What you will do: Word for word, transcribe every line below.

□ □ □ □

Formula  Symmetry  System  Theory  Result
Cu2PI  P-6m2  1.5 GPa  PBE+D3(BJ)  near-Fermi-level density of states (DOS, window half-width ≈ 0.4 eV) 0.378 states/eV per atom
Zr5S2Se8  P-3m1  -  optB88-vdW  formation energy -1.50 eV atom⁻¹
LiAsNF  R3m  -  HSE06@PBE  theoretical smallest valence-to-conduction band gap at the same k-point 3.534 eV
MgZn3O4  P3m1  -1.6% uniaxial strain along [1-100]  WC  me* 0.21 m_e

□ □ □ □

Exercise response:
Formula  Symmetry  System  Theory  Result
Cu2PI  P-6m2  1.5 GPa  PBE+D3(BJ)  near-Fermi-level density of states (DOS, window half-width ≈ 0.4 eV) 0.378 states/eV per atom
Zr5S2Se8  P-3m1  -  optB88-vdW  formation energy -1.50 eV atom⁻¹
LiAsNF  R3m  -  HSE06@PBE  theoretical smallest valence-to-conduction band gap at the same k-point 3.534 eV
MgZn3O4  P3m1  -1.6% uniaxial strain along [1-100]  WC  me* 0.21 m_e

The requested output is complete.